Activity –
Return all lines from the listing below in which the string "structures" occurs.

Data shown –
Relaxed structures from a DFT study of these cases:
- tricarbonyl(cycloheptatriene)molybdenum adsorbed on a full inhibitor layer of ethanol (bound by EtOH + OH* → C2H5O* + H2O; 5.4 per nm²) on amorphous Al2O3 with 7.2 OH per nm²
- the reaction [C2H5O]* + Mo(cht)(CO)3 → [C2H5O]Mo(cht)(CO)2* + CO (Mo(cht)(CO)3 = tricarbonyl(cycloheptatriene)molybdenum) at a full inhibitor layer of ethanol (bound by EtOH + OH* → C2H5O* + H2O; 5.4 per nm²) on amorphous Al2O3 with 7.2 OH per nm²
- the reaction Mo(cht)(CO)3 → Mo(cht)(CO)2* + CO (Mo(cht)(CO)3 = tricarbonyl(cycloheptatriene)molybdenum) at a full inhibitor layer of ethanol (bound by EtOH + OH* → C2H5O* + H2O; 5.4 per nm²) on amorphous Al2O3 with 7.2 OH per nm²
- tricarbonyl(cycloheptatriene)molybdenum adsorbed on a full inhibitor layer of ethanol (bound by EtOH + OH* → C2H5O* + H2O; 5.4 per nm²), less one molecule per cell, on amorphous Al2O3 with 7.2 OH per nm²
- the reaction [C2H5O]* + Mo(cht)(CO)3 → [C2H5O]Mo(cht)(CO)2* + CO (Mo(cht)(CO)3 = tricarbonyl(cycloheptatriene)molybdenum) at a full inhibitor layer of ethanol (bound by EtOH + OH* → C2H5O* + H2O; 5.4 per nm²), less one molecule per cell, on amorphous Al2O3 with 7.2 OH per nm²
- the reaction Mo(cht)(CO)3 → Mo(cht)(CO)2* + CO (Mo(cht)(CO)3 = tricarbonyl(cycloheptatriene)molybdenum) at a full inhibitor layer of ethanol (bound by EtOH + OH* → C2H5O* + H2O; 5.4 per nm²), less one molecule per cell, on amorphous Al2O3 with 7.2 OH per nm²

They can include metastable forms and reference structures, such as a clean host or a free molecule. Learned potentials proposed many of the starting structures, and made any amorphous part.

A slab (Al36C20H42MoO64), relaxed in r2SCAN+rVV10 with the first 52 atoms held:
163
Lattice="10.3634 0 0 -0.0736 10.699 0 0 0 32.5" pbc="T T F"
H 0.559 4.656 6
H 9.607 0.713 6.199
H 5.632 10.403 6.731
O 0.467 5.129 6.829
O 9.748 10.666 6.761
H 9.216 6.821 7.071
O 5.081 10.394 7.52
H 5.85 3.325 7.611
H 1.074 0.032 7.696
O 8.667 6.339 7.703
O 9.895 2.857 7.856
O 7.309 9.059 7.923
O 7.394 1.112 8.008
O 5.21 2.731 8.013
O 2.407 3.369 8.13
Al 9.449 4.684 8.081
Al 1.776 5.05 8.104
O 2.843 6.349 8.106
Al 8.641 10.293 8.097
O 1.708 0.529 8.281
Al 1.059 2.227 8.485
Al 5.694 1.061 8.626
O 7.882 4.029 8.639
O 9.609 8.793 8.656
Al 8.473 2.212 8.85
Al 5.698 9.097 8.78
Al 8.071 7.672 8.858
O 3.776 9.044 9.201
Al 3.864 3.176 9.336
O 0.419 4.942 9.326
O 9.387 0.712 9.424
Al 3.141 7.388 9.432
O 4.031 1.361 9.509
O 6.329 7.542 9.528
Al 2.936 10.63 9.5
O 5.972 10.427 9.972
Al 6.879 4.149 10.114
O 0.801 2.328 10.245
O 5.134 4.168 10.174
Al 10.305 8.272 10.16
O 1.593 7.613 10.329
O 9.011 7.104 10.36
O 7.605 2.534 10.503
O 2.728 4.054 10.619
Al 0.226 0.58 10.739
O 4.096 6.629 10.674
Al 0.954 4.024 10.781
O 1.936 10.629 10.955
O 7.274 5.504 11.122
Al 5.875 6.843 11.183
O 9.971 9.604 11.252
Al 4.009 4.947 11.604
Al 5.885 10.109 11.635
Al 8.887 5.925 11.727
O 10.079 4.56 11.965
Al 8.01 1.814 12.089
Al 1.999 7.28 12.077
O 9.724 1.298 12.21
O 6.366 8.443 12.202
O 4.384 10.567 12.469
O 6.867 0.552 12.584
O 2.486 5.647 12.582
O 5.236 5.972 12.62
O 4.513 3.573 12.734
O 0.298 7.457 12.688
Al 2.555 10.421 12.689
Al 10.105 9.163 12.908
O 2.753 8.552 13.038
O 7.618 3.106 13.184
O 2.292 1.49 13.311
O 8.646 5.939 13.538
O 0.904 10.262 13.536
Al 0.373 1.249 13.728
Al 3.531 2.572 13.76
Al 6.02 3.377 13.767
Al 9.7 4.359 13.859
Al 7.077 8.489 13.883
Al 5.385 0.264 13.989
O 8.821 8.662 13.966
Al 2.281 5.439 14.318
Al 5.163 6.162 14.323
O 0.138 2.867 14.392
Al 9.974 7.042 14.436
O 5.074 1.932 14.476
O 0.588 5.507 14.586
O 6.589 9.978 14.779
O 3.84 10.066 14.84
O 2.941 3.864 14.892
O 6.019 4.719 14.911
O 3.523 6.628 14.86
O 6.501 7.157 14.857
Al 2.848 8.379 14.9
O 9.426 0.796 14.996
O 1.03 8.045 15.184
Al 7.62 5.634 15.335
O 8.643 4.154 15.377
Al 9.202 2.506 15.733
Al 8.002 10.614 15.685
H 3.741 10.199 15.797
O 8.932 6.829 15.919
H 0.985 8.008 16.152
O 7.603 1.554 16.346
C 2.734 3.462 16.281
H 8.633 7.676 16.314
H 3.172 2.465 16.376
H 1.659 3.389 16.451
O 2.992 8.617 16.68
H 4.971 0.829 16.8
O 8.312 9.377 16.875
H 6.232 2.937 16.979
H 4.477 4.486 17.041
H 1.998 0.923 17.109
H 10.041 0.488 17.191
C 3.406 4.414 17.239
H 2.97 5.411 17.184
H 5.009 8.73 17.159
C 6.686 2.01 17.341
O 7.217 5.366 17.31
O 9.997 2.549 17.396
H 4.277 7.151 17.376
C 4.076 8.229 17.478
C 5.616 0.993 17.664
O 0.794 6.493 17.767
C 0.014 1.254 17.89
C 8.108 4.861 17.945
H 6.039 0.034 17.971
C 1.505 1.06 18.072
C 0.177 5.565 18.084
H 7.258 2.255 18.245
H 3.256 4.048 18.259
C 8.454 9.422 18.277
H 4.99 1.364 18.48
H 9.521 9.416 18.543
H 1.683 0.146 18.644
H 1.967 1.901 18.594
H 6.73 8.172 18.628
H 8.269 7.309 18.654
H 8.036 10.358 18.677
H 9.847 1.082 18.826
Mo 9.5 4.139 18.94
C 7.775 8.239 18.934
C 3.791 8.548 18.934
H 3.678 9.626 19.075
H 2.859 8.065 19.238
H 4.596 8.197 19.585
H 7.818 8.339 20.023
H 10.009 6.679 20.391
H 0.516 1.603 20.521
H 2.081 3.293 20.607
C 9.943 5.612 20.584
H 8.539 1.689 20.748
C 0.121 2.593 20.722
H 7.817 5.859 20.698
C 9.05 2.644 20.774
C 1.051 3.591 20.775
C 8.628 5.146 20.792
H 7.169 3.603 20.885
C 8.239 3.786 20.872
H 1.682 5.608 20.888
C 0.824 5.01 21.203
H 0.786 5.077 22.299
O 2.3 9.273 23.862
C 2.871 9.959 24.548

A slab (Al36C19H42MoO63), relaxed in r2SCAN+rVV10 with the first 52 atoms held:
161
Lattice="10.3634 0 0 -0.0736 10.699 0 0 0 32.5" pbc="T T F"
H 0.559 4.656 6
H 9.607 0.713 6.199
H 5.632 10.403 6.731
O 0.467 5.129 6.829
O 9.748 10.666 6.761
H 9.216 6.821 7.071
O 5.081 10.394 7.52
H 5.85 3.325 7.611
H 1.074 0.032 7.696
O 8.667 6.339 7.703
O 9.895 2.857 7.856
O 7.309 9.059 7.923
O 7.394 1.112 8.008
O 5.21 2.731 8.013
O 2.407 3.369 8.13
Al 9.449 4.684 8.081
Al 1.776 5.05 8.104
O 2.843 6.349 8.106
Al 8.641 10.293 8.097
O 1.708 0.529 8.281
Al 1.059 2.227 8.485
Al 5.694 1.061 8.626
O 7.882 4.029 8.639
O 9.609 8.793 8.656
Al 8.473 2.212 8.85
Al 5.698 9.097 8.78
Al 8.071 7.672 8.858
O 3.776 9.044 9.201
Al 3.864 3.176 9.336
O 0.419 4.942 9.326
O 9.387 0.712 9.424
Al 3.141 7.388 9.432
O 4.031 1.361 9.509
O 6.329 7.542 9.528
Al 2.936 10.63 9.5
O 5.972 10.427 9.972
Al 6.879 4.149 10.114
O 0.801 2.328 10.245
O 5.134 4.168 10.174
Al 10.305 8.272 10.16
O 1.593 7.613 10.329
O 9.011 7.104 10.36
O 7.605 2.534 10.503
O 2.728 4.054 10.619
Al 0.226 0.58 10.739
O 4.096 6.629 10.674
Al 0.954 4.024 10.781
O 1.936 10.629 10.955
O 7.274 5.504 11.122
Al 5.875 6.843 11.183
O 9.971 9.604 11.252
Al 4.009 4.947 11.604
Al 5.885 10.109 11.635
Al 8.887 5.925 11.726
O 10.079 4.559 11.964
Al 8.01 1.815 12.089
Al 2 7.28 12.077
O 9.725 1.298 12.21
O 6.366 8.443 12.202
O 4.384 10.567 12.469
O 6.868 0.552 12.584
O 2.486 5.647 12.582
O 5.236 5.972 12.621
O 4.514 3.573 12.734
O 0.299 7.457 12.688
Al 2.555 10.421 12.688
Al 10.105 9.163 12.908
O 2.754 8.552 13.038
O 7.619 3.106 13.185
O 2.292 1.49 13.31
O 8.646 5.939 13.538
O 0.904 10.262 13.535
Al 0.373 1.248 13.727
Al 3.531 2.572 13.759
Al 6.021 3.377 13.768
Al 9.699 4.359 13.859
Al 7.077 8.487 13.882
Al 5.385 0.263 13.99
O 8.82 8.662 13.967
Al 2.281 5.439 14.317
Al 5.163 6.161 14.324
O 0.137 2.867 14.392
Al 9.974 7.042 14.435
O 5.074 1.932 14.475
O 0.587 5.507 14.585
O 6.589 9.976 14.777
O 3.841 10.066 14.841
O 2.941 3.864 14.891
O 6.02 4.718 14.913
O 3.523 6.627 14.86
O 6.501 7.156 14.858
Al 2.848 8.379 14.901
O 9.426 0.795 14.994
O 1.03 8.046 15.183
Al 7.62 5.633 15.338
O 8.643 4.154 15.378
Al 9.201 2.505 15.73
Al 8.002 10.611 15.682
H 3.745 10.197 15.799
O 8.932 6.829 15.919
H 0.985 8.007 16.151
O 7.601 1.552 16.341
C 2.734 3.46 16.279
H 8.632 7.676 16.314
H 3.158 2.457 16.369
H 1.658 3.399 16.453
O 2.992 8.616 16.681
H 4.954 0.869 16.797
O 8.309 9.376 16.875
H 1.952 0.906 17.032
H 6.255 2.943 17.008
H 4.491 4.461 17.034
H 9.993 0.482 17.21
C 3.421 4.399 17.238
H 2.995 5.402 17.19
H 5.007 8.726 17.17
C 6.696 2.003 17.349
O 7.223 5.363 17.316
O 9.992 2.544 17.395
H 4.273 7.146 17.375
C 4.073 8.223 17.482
C 5.611 0.996 17.657
O 0.813 6.474 17.733
H 6.021 0.022 17.934
C 0.003 1.248 17.889
C 1.496 1.028 18.015
C 8.116 4.861 17.95
C 0.189 5.554 18.059
H 7.276 2.222 18.255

Task response –
Relaxed structures from a DFT study of these cases:
They can include metastable forms and reference structures, such as a clean host or a free molecule. Learned potentials proposed many of the starting structures, and made any amorphous part.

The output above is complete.